▶ [PROMPT] Set down the line containing "cubic NbC; r²SCAN;" and every line that follows it in the listing below, exactly as written and with nothing added.

Content starts

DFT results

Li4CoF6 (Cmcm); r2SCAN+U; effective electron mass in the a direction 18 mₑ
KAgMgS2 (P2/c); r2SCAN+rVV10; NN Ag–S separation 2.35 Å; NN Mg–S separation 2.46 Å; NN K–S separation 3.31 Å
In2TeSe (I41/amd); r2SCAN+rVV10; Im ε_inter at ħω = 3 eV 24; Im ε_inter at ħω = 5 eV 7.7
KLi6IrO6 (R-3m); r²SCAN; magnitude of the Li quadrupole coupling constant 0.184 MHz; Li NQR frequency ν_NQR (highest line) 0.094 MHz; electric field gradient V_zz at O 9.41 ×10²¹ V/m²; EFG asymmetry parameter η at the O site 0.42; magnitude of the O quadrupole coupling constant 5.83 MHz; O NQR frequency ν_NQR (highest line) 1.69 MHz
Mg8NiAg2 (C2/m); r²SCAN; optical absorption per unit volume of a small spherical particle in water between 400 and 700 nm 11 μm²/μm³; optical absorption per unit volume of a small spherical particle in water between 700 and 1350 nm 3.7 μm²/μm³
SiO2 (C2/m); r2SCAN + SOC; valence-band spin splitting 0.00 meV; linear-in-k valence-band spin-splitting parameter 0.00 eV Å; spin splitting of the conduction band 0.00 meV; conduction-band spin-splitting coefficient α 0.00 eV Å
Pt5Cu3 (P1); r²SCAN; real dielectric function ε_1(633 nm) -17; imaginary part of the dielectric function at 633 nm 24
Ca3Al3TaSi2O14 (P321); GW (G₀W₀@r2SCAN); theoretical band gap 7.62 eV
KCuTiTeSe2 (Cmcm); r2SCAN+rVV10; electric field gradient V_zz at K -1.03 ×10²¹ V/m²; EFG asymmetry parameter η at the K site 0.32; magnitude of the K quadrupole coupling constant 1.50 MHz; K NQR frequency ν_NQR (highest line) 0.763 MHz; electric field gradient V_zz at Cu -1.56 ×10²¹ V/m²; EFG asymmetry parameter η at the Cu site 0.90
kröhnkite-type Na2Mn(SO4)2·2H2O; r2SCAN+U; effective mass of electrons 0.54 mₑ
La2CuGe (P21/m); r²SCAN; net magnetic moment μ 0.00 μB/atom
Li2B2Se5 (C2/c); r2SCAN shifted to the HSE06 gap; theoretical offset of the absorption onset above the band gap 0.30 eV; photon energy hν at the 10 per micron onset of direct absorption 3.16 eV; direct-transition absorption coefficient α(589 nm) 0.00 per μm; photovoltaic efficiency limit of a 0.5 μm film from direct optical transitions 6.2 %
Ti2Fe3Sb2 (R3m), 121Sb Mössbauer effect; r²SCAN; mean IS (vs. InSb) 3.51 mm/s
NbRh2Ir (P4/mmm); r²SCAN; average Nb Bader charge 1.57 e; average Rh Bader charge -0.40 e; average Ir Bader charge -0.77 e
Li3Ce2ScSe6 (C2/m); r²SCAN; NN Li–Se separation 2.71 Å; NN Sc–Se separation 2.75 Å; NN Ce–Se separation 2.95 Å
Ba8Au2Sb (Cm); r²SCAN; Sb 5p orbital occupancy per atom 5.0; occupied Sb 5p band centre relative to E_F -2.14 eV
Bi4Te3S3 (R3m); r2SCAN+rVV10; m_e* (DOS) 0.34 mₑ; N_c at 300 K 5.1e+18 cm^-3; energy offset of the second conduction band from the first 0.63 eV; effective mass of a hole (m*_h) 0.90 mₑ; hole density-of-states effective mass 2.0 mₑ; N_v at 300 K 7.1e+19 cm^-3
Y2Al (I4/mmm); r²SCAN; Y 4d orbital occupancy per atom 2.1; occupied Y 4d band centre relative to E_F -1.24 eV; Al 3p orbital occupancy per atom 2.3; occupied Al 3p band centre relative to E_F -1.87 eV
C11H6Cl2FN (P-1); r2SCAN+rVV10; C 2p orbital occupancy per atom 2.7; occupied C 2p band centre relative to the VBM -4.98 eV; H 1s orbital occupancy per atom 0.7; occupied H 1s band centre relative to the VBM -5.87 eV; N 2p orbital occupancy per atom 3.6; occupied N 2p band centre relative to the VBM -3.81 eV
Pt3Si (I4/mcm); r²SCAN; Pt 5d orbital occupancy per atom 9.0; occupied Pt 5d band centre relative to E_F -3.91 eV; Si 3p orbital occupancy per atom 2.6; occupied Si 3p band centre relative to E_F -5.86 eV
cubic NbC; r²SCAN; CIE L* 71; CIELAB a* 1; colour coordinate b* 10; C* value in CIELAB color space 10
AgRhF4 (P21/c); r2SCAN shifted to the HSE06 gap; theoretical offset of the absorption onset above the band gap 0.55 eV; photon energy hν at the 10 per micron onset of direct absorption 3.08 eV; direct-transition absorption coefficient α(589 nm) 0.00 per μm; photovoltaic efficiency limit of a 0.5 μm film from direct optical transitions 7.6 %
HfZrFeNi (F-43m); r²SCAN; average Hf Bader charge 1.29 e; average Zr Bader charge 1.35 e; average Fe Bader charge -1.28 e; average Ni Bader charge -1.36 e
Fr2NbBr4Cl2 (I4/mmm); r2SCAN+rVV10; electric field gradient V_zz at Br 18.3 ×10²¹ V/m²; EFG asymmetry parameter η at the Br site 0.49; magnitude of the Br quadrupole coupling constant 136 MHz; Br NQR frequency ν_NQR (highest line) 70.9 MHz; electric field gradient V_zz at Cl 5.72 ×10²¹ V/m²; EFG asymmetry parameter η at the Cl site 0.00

Content ends

▶ [YOUR RESPONSE]
cubic NbC; r²SCAN; CIE L* 71; CIELAB a* 1; colour coordinate b* 10; C* value in CIELAB color space 10
AgRhF4 (P21/c); r2SCAN shifted to the HSE06 gap; theoretical offset of the absorption onset above the band gap 0.55 eV; photon energy hν at the 10 per micron onset of direct absorption 3.08 eV; direct-transition absorption coefficient α(589 nm) 0.00 per μm; photovoltaic efficiency limit of a 0.5 μm film from direct optical transitions 7.6 %
HfZrFeNi (F-43m); r²SCAN; average Hf Bader charge 1.29 e; average Zr Bader charge 1.35 e; average Fe Bader charge -1.28 e; average Ni Bader charge -1.36 e
Fr2NbBr4Cl2 (I4/mmm); r2SCAN+rVV10; electric field gradient V_zz at Br 18.3 ×10²¹ V/m²; EFG asymmetry parameter η at the Br site 0.49; magnitude of the Br quadrupole coupling constant 136 MHz; Br NQR frequency ν_NQR (highest line) 70.9 MHz; electric field gradient V_zz at Cl 5.72 ×10²¹ V/m²; EFG asymmetry parameter η at the Cl site 0.00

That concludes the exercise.